(WORK TASK): In the material below, the required lines run from the one containing "orthorhombic palladium platinum" through the one containing "orthorhombic praseodymium palladium". Copy those lines exactly, ends included, and nothing else.

(RECORDS SHOWN):

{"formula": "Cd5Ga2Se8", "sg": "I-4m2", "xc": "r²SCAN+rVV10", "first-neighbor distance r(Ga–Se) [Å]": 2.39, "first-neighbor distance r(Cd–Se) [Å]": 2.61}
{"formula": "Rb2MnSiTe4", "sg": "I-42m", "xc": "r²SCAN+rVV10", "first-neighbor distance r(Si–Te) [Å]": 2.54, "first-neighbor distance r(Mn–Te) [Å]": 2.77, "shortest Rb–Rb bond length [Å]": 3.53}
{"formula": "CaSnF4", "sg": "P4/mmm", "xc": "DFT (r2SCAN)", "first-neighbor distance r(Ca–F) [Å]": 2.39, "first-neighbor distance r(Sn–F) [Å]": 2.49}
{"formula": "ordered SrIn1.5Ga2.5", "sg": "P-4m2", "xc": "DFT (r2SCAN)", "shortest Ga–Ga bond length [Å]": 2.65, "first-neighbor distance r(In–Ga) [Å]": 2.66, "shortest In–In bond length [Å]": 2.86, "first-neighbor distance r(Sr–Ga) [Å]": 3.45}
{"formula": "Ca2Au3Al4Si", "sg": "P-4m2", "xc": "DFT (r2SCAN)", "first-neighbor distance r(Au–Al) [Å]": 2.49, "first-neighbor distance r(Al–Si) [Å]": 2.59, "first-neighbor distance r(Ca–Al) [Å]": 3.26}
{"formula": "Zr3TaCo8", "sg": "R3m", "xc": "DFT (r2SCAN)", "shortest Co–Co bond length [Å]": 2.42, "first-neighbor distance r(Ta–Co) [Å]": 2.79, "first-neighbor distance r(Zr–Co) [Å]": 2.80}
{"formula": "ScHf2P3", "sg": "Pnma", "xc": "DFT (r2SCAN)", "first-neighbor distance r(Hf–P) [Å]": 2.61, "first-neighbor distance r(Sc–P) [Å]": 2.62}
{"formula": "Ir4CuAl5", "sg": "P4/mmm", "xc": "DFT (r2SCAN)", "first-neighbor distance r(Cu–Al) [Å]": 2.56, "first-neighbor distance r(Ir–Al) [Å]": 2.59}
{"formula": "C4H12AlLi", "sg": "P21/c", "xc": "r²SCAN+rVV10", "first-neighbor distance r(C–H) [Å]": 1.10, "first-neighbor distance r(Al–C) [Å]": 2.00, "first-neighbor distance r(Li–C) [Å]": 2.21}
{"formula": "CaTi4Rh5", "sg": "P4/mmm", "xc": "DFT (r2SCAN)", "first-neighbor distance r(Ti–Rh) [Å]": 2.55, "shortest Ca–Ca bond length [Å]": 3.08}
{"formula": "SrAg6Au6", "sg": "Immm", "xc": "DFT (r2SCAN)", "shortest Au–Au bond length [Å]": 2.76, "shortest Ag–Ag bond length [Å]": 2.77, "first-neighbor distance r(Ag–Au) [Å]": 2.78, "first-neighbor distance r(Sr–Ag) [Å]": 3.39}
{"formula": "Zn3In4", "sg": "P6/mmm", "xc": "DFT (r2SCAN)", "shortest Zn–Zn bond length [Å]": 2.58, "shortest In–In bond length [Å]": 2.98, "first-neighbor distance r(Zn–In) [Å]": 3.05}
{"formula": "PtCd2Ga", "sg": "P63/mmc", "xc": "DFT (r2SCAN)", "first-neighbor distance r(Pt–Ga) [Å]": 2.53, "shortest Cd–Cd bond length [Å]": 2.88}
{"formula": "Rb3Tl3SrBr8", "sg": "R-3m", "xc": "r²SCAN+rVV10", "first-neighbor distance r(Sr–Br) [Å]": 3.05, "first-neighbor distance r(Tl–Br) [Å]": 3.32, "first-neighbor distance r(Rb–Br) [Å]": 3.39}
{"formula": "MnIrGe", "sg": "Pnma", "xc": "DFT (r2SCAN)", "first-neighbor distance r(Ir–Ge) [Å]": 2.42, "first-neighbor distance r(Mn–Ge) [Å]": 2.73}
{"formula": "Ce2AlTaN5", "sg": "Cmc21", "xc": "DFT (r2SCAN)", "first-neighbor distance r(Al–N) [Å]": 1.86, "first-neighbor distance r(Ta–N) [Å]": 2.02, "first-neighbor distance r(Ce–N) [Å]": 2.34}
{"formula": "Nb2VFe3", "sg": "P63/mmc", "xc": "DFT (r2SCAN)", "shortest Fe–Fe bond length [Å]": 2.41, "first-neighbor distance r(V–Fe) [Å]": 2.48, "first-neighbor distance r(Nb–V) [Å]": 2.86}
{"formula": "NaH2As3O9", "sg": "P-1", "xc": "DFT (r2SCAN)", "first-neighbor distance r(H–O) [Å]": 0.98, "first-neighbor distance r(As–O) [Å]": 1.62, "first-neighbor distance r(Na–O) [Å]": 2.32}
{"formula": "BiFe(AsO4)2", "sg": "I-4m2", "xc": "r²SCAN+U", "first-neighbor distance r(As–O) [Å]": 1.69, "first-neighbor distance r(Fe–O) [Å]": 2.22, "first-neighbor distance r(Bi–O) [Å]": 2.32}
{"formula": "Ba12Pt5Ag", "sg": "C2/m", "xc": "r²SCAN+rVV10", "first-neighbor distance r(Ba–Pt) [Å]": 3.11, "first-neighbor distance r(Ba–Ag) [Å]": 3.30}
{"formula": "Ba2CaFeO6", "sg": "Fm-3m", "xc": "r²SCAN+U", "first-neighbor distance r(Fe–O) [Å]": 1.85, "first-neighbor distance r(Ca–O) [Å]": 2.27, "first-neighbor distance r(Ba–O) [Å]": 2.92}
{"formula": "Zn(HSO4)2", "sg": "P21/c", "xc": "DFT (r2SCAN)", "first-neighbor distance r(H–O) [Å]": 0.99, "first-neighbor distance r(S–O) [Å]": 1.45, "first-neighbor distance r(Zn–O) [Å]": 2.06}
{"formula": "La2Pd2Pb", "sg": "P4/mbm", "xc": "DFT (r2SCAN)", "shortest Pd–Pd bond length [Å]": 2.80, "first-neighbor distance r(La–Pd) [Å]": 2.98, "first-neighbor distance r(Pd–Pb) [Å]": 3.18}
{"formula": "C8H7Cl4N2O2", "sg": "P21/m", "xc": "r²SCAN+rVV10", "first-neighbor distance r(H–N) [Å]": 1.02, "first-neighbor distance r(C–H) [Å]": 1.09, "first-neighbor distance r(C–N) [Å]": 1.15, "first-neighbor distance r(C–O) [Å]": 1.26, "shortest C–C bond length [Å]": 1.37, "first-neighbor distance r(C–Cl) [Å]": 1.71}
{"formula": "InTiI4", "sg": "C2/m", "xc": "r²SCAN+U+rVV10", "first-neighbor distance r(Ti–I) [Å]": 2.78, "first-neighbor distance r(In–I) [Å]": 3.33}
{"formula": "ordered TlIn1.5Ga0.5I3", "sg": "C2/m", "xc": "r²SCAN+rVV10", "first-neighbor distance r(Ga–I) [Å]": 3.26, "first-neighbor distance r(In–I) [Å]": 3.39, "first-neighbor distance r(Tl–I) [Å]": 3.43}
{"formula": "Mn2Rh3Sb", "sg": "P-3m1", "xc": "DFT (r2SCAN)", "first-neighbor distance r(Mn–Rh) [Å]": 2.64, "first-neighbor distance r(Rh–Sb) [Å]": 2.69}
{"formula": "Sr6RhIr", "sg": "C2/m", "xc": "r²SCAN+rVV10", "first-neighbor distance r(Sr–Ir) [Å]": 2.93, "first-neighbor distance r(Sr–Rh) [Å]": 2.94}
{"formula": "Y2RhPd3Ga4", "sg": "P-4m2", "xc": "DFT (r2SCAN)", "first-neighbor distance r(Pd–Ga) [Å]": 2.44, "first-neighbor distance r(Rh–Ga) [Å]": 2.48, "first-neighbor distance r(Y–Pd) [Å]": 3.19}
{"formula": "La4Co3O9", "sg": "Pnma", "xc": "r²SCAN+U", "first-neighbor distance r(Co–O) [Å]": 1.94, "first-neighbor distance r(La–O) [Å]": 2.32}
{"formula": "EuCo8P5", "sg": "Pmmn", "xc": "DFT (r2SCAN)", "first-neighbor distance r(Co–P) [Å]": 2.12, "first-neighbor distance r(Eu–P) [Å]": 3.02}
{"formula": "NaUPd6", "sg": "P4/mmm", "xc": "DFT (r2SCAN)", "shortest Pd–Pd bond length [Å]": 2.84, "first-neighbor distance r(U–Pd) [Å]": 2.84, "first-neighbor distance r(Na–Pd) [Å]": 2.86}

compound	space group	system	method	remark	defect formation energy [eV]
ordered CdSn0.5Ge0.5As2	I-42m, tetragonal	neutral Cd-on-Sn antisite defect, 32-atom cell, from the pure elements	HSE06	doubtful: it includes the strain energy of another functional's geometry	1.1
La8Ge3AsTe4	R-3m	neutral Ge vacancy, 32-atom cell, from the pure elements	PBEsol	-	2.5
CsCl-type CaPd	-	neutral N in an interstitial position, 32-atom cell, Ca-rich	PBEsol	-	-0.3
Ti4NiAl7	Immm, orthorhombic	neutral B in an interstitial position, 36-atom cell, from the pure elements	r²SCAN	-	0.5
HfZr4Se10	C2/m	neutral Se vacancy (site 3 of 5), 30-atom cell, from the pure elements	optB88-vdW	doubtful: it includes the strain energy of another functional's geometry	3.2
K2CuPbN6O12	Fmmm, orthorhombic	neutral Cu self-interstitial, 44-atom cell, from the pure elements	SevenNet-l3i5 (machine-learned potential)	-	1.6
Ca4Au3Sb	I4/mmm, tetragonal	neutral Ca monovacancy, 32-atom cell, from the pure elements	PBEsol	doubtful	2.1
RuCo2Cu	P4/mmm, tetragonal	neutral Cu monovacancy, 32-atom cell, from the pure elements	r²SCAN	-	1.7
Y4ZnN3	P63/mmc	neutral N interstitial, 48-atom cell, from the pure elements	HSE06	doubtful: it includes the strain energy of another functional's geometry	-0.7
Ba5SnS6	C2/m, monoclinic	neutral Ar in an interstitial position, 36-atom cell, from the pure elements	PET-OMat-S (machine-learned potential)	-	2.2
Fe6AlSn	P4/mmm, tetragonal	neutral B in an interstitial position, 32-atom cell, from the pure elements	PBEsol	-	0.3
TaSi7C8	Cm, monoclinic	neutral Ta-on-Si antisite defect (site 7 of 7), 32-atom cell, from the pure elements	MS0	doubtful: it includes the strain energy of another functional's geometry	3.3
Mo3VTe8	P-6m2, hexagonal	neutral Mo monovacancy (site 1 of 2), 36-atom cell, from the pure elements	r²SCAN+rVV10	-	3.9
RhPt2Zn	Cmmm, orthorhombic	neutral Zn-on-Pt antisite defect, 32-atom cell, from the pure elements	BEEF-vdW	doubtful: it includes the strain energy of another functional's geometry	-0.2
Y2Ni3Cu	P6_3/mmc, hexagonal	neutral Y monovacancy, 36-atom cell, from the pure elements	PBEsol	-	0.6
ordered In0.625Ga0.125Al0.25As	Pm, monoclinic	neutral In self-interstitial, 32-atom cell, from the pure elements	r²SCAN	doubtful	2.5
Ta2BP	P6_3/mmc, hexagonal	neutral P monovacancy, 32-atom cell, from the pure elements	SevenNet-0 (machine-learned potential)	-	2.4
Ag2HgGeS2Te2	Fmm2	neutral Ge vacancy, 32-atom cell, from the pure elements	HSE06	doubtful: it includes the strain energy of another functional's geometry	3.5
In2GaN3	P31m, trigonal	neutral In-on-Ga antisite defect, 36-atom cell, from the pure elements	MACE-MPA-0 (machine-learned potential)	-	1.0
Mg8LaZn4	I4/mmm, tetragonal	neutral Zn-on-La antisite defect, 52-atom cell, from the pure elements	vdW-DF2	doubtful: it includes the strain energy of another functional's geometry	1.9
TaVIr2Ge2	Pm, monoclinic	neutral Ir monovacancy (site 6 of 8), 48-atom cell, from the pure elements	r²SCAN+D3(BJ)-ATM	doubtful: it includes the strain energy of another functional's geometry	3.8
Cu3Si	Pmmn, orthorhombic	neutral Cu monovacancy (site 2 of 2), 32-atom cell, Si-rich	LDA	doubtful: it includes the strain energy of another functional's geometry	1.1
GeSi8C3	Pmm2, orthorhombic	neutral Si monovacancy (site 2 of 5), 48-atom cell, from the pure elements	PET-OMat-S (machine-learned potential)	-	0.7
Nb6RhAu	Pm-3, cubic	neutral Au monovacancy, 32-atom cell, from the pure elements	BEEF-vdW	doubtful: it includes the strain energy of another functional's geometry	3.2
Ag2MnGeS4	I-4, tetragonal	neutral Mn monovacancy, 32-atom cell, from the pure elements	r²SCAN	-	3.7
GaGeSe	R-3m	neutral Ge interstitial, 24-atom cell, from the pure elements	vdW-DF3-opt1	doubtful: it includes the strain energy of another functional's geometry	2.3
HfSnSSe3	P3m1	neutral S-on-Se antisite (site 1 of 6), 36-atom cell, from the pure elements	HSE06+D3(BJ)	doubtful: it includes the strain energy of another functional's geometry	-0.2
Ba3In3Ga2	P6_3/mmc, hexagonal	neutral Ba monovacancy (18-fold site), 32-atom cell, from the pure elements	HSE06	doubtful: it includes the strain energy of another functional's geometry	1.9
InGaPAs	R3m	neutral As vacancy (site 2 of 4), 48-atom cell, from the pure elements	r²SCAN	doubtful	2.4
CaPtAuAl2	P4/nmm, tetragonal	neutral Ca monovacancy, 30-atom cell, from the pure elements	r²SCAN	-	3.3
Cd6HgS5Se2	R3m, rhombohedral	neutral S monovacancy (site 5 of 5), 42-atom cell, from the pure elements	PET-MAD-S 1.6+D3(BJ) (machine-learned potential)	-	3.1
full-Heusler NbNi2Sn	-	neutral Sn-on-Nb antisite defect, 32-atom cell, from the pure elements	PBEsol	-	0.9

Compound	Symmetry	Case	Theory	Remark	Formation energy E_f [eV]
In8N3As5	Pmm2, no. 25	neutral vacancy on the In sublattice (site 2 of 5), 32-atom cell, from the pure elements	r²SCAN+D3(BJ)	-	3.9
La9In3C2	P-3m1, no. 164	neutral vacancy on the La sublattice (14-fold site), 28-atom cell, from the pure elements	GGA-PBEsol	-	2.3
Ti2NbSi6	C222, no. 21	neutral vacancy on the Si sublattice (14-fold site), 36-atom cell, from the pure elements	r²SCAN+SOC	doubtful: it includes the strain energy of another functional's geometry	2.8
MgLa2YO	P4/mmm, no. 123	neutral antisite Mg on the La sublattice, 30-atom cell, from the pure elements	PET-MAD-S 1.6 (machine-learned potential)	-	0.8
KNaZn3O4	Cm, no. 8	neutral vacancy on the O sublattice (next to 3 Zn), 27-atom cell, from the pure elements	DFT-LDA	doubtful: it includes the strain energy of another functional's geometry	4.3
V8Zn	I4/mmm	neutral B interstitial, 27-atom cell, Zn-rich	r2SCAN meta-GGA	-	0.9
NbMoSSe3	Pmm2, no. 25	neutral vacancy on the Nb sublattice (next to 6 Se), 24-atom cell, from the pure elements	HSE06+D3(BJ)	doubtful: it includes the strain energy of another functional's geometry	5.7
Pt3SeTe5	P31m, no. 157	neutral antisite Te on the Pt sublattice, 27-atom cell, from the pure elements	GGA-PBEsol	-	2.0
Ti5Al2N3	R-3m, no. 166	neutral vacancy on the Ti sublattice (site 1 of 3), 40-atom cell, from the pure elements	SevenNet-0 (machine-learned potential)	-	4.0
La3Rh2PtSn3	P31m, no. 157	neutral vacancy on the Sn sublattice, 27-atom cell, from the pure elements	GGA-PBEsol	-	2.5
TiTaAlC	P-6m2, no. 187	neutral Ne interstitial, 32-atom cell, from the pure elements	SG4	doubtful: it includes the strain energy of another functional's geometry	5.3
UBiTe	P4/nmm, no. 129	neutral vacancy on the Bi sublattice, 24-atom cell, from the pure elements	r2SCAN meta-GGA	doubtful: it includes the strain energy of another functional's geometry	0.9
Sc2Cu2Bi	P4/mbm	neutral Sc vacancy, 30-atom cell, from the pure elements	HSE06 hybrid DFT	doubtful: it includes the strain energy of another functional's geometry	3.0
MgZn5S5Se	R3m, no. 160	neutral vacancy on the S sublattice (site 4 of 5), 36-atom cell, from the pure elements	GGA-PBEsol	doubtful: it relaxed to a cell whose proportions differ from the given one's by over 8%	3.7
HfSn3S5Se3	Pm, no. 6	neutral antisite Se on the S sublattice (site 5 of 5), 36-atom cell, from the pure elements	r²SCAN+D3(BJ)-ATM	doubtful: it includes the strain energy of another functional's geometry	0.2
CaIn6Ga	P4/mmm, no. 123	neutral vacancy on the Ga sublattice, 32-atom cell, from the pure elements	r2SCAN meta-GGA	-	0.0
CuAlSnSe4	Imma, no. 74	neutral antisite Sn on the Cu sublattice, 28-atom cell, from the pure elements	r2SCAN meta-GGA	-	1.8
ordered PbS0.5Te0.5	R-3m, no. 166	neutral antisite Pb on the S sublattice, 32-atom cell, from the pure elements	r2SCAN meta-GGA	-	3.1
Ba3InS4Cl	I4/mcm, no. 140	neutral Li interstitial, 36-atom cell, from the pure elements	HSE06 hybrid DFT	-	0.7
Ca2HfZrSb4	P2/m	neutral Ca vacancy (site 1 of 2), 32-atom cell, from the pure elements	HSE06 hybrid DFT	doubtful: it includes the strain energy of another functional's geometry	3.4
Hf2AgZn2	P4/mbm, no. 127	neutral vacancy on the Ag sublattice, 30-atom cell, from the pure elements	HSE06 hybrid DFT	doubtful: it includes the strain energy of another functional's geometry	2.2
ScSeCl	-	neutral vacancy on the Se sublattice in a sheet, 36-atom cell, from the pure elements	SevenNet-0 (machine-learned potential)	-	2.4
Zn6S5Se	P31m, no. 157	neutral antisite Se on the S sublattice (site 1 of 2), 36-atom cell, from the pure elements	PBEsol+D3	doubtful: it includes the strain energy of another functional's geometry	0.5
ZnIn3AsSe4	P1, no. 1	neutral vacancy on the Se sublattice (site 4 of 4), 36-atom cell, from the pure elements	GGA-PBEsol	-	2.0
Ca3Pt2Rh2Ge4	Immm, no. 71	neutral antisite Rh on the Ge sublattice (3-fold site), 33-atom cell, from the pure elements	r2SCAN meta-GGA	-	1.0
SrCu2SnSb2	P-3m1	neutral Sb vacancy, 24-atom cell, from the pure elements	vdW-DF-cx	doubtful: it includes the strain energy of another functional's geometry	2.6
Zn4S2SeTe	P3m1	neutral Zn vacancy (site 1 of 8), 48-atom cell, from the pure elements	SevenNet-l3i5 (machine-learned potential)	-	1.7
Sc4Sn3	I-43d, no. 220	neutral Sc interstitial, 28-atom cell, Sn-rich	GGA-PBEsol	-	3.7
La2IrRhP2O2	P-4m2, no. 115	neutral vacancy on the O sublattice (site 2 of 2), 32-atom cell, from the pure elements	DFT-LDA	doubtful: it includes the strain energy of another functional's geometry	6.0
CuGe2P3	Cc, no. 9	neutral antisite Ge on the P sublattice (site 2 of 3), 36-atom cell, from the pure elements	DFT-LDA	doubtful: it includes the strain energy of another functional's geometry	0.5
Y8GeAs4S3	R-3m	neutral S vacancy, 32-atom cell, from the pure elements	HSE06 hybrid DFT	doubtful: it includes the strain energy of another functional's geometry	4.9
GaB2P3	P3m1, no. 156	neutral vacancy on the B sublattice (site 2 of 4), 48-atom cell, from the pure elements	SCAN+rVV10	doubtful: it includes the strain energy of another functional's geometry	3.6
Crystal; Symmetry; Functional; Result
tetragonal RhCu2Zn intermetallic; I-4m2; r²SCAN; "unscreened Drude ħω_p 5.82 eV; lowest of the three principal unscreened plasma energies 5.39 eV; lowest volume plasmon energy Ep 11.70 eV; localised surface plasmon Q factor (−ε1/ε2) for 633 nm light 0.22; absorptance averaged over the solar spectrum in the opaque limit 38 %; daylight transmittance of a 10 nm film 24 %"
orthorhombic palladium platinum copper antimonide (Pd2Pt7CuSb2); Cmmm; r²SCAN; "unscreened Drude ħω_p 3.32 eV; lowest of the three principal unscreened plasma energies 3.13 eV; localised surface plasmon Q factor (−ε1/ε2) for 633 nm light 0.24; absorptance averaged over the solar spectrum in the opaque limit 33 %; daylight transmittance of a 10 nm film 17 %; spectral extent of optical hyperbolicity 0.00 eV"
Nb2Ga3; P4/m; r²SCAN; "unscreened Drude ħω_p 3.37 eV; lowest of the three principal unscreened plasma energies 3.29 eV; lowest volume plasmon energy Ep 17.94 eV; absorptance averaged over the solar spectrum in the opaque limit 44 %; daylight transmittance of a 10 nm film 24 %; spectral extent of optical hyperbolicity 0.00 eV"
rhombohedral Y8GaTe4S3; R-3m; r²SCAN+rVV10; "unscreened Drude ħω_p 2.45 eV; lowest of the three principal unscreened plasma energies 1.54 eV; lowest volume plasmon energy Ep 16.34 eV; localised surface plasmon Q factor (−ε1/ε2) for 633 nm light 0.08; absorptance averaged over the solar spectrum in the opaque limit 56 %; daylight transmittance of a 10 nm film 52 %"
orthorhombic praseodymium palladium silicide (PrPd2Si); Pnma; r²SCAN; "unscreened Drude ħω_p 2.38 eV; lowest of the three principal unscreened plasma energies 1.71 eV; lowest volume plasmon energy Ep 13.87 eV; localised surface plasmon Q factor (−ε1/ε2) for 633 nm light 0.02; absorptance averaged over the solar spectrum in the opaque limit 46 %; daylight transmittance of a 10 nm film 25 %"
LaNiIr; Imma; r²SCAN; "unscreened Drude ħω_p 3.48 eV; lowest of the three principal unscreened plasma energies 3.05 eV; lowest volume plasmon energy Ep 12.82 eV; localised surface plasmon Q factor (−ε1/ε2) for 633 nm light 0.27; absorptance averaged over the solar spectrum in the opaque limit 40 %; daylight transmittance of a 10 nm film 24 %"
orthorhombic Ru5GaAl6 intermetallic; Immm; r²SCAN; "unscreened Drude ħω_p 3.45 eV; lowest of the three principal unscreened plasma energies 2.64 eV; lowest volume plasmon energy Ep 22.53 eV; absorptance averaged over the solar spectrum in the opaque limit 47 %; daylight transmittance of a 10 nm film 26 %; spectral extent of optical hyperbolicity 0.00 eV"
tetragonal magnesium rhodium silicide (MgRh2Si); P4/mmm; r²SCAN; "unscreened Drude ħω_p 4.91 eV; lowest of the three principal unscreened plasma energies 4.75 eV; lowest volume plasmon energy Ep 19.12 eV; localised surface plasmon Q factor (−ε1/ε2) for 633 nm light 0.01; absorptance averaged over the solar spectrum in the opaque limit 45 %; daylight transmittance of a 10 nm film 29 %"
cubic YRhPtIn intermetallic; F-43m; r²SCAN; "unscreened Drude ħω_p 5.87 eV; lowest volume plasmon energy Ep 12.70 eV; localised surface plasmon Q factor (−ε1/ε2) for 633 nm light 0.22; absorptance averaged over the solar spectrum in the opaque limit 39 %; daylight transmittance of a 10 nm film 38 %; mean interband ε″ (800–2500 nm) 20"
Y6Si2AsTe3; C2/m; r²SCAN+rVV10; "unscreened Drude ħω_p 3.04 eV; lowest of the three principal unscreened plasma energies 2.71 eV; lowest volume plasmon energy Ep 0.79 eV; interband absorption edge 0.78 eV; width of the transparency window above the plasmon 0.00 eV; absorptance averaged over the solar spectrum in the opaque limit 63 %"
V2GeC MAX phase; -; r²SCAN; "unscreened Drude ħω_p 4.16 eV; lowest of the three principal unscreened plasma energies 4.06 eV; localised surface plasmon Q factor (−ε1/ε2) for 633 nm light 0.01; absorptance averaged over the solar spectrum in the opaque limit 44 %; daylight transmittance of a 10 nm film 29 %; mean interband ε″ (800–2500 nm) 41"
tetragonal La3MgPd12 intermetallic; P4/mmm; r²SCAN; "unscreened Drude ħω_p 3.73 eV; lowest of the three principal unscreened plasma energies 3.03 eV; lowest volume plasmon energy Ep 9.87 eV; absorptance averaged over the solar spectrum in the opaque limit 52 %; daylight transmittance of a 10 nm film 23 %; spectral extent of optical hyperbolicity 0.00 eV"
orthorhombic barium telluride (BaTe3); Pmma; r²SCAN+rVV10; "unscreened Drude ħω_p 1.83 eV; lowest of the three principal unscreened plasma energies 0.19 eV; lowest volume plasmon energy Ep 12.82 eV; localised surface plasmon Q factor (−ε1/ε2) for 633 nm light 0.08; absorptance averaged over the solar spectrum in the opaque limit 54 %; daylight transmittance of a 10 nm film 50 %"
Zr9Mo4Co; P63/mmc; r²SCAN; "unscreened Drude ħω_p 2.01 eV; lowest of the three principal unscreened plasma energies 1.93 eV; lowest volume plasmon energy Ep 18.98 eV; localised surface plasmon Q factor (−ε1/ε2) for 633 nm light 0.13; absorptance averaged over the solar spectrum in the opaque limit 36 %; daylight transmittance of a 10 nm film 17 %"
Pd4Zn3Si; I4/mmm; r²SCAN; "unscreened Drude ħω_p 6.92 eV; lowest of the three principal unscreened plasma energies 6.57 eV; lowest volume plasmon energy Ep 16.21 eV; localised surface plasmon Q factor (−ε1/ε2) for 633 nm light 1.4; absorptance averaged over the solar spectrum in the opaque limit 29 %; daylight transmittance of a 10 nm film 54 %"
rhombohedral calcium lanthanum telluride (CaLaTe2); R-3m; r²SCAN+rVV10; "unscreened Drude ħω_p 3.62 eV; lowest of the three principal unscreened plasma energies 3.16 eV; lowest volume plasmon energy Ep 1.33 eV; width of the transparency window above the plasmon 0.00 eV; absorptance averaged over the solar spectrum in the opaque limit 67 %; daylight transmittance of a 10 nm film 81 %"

(ANSWER SPACE):
orthorhombic palladium platinum copper antimonide (Pd2Pt7CuSb2); Cmmm; r²SCAN; "unscreened Drude ħω_p 3.32 eV; lowest of the three principal unscreened plasma energies 3.13 eV; localised surface plasmon Q factor (−ε1/ε2) for 633 nm light 0.24; absorptance averaged over the solar spectrum in the opaque limit 33 %; daylight transmittance of a 10 nm film 17 %; spectral extent of optical hyperbolicity 0.00 eV"
Nb2Ga3; P4/m; r²SCAN; "unscreened Drude ħω_p 3.37 eV; lowest of the three principal unscreened plasma energies 3.29 eV; lowest volume plasmon energy Ep 17.94 eV; absorptance averaged over the solar spectrum in the opaque limit 44 %; daylight transmittance of a 10 nm film 24 %; spectral extent of optical hyperbolicity 0.00 eV"
rhombohedral Y8GaTe4S3; R-3m; r²SCAN+rVV10; "unscreened Drude ħω_p 2.45 eV; lowest of the three principal unscreened plasma energies 1.54 eV; lowest volume plasmon energy Ep 16.34 eV; localised surface plasmon Q factor (−ε1/ε2) for 633 nm light 0.08; absorptance averaged over the solar spectrum in the opaque limit 56 %; daylight transmittance of a 10 nm film 52 %"
orthorhombic praseodymium palladium silicide (PrPd2Si); Pnma; r²SCAN; "unscreened Drude ħω_p 2.38 eV; lowest of the three principal unscreened plasma energies 1.71 eV; lowest volume plasmon energy Ep 13.87 eV; localised surface plasmon Q factor (−ε1/ε2) for 633 nm light 0.02; absorptance averaged over the solar spectrum in the opaque limit 46 %; daylight transmittance of a 10 nm film 25 %"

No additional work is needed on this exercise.